Prompt = Your job is to set down the stretch of entries that opens with the line containing "Cu5O4Sc | Pmma" and closes with the line containing "ML-r²SCAN | 14.0 |". Keep both end lines, copy each exactly, and add nothing.

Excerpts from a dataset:
◇ ◇ ◇ ◇

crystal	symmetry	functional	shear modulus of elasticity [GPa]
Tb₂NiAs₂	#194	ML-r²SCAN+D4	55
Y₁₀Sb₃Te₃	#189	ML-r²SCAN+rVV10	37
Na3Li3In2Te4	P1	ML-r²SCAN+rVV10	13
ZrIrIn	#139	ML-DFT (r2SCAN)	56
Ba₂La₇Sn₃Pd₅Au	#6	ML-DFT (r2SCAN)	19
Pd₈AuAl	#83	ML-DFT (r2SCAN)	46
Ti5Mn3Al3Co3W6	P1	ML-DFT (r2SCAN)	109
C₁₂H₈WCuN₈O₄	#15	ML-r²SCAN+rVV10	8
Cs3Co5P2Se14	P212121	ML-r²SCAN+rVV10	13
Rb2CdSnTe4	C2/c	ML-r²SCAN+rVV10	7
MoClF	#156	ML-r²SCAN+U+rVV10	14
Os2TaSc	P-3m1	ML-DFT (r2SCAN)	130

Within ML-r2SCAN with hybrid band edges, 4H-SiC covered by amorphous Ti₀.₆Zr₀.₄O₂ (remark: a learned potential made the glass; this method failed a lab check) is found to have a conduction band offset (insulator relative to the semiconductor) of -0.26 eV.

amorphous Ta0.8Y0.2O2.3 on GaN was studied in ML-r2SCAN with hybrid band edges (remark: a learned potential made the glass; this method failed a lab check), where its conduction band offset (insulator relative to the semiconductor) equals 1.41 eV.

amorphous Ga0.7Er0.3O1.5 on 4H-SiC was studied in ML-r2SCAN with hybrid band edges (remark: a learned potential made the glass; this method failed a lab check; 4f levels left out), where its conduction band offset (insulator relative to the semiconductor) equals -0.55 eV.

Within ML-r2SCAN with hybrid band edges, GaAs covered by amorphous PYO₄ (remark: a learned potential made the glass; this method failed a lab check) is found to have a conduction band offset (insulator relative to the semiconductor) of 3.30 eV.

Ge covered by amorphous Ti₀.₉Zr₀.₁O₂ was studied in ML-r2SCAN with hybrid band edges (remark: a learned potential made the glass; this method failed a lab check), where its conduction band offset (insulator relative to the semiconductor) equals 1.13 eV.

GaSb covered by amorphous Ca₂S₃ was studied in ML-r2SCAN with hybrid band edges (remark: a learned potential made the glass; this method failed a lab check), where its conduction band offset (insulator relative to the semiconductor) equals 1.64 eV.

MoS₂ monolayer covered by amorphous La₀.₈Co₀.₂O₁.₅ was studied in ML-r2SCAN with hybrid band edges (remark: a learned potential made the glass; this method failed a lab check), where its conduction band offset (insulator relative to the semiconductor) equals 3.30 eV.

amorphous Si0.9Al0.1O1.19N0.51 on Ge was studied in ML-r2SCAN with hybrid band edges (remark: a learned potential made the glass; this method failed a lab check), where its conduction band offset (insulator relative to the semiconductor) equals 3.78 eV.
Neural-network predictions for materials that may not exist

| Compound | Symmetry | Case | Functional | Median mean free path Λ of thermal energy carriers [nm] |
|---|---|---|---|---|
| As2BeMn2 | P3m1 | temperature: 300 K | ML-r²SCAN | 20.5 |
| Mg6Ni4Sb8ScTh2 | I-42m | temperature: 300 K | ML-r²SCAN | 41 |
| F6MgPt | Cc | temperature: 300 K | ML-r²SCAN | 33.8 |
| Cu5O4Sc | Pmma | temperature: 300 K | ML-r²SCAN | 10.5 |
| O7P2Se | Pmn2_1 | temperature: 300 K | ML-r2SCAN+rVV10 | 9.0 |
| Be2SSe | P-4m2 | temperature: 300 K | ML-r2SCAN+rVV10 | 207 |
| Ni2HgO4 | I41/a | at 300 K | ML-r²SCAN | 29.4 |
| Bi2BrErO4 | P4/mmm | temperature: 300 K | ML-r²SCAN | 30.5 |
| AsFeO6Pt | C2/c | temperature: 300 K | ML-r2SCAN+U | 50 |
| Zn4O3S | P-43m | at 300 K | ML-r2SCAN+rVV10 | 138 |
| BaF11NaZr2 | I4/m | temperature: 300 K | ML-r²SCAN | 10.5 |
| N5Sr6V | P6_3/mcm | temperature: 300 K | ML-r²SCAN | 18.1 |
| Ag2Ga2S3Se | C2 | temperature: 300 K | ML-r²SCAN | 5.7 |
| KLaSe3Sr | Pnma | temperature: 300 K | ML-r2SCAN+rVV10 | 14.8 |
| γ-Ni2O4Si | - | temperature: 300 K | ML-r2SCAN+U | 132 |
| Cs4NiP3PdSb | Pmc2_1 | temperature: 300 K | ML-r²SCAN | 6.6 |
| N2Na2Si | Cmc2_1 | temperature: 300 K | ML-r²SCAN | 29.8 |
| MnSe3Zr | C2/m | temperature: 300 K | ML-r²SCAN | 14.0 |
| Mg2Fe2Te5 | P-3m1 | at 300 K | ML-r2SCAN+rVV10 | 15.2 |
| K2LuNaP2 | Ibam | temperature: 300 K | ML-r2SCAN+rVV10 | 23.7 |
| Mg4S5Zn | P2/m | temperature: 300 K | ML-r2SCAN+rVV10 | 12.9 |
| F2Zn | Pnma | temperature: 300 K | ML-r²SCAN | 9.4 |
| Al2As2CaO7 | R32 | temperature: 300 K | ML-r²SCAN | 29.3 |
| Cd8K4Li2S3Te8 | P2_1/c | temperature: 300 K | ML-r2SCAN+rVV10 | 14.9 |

◇ ◇ ◇ ◇

Expected answer =
| Cu5O4Sc | Pmma | temperature: 300 K | ML-r²SCAN | 10.5 |
| O7P2Se | Pmn2_1 | temperature: 300 K | ML-r2SCAN+rVV10 | 9.0 |
| Be2SSe | P-4m2 | temperature: 300 K | ML-r2SCAN+rVV10 | 207 |
| Ni2HgO4 | I41/a | at 300 K | ML-r²SCAN | 29.4 |
| Bi2BrErO4 | P4/mmm | temperature: 300 K | ML-r²SCAN | 30.5 |
| AsFeO6Pt | C2/c | temperature: 300 K | ML-r2SCAN+U | 50 |
| Zn4O3S | P-43m | at 300 K | ML-r2SCAN+rVV10 | 138 |
| BaF11NaZr2 | I4/m | temperature: 300 K | ML-r²SCAN | 10.5 |
| N5Sr6V | P6_3/mcm | temperature: 300 K | ML-r²SCAN | 18.1 |
| Ag2Ga2S3Se | C2 | temperature: 300 K | ML-r²SCAN | 5.7 |
| KLaSe3Sr | Pnma | temperature: 300 K | ML-r2SCAN+rVV10 | 14.8 |
| γ-Ni2O4Si | - | temperature: 300 K | ML-r2SCAN+U | 132 |
| Cs4NiP3PdSb | Pmc2_1 | temperature: 300 K | ML-r²SCAN | 6.6 |
| N2Na2Si | Cmc2_1 | temperature: 300 K | ML-r²SCAN | 29.8 |
| MnSe3Zr | C2/m | temperature: 300 K | ML-r²SCAN | 14.0 |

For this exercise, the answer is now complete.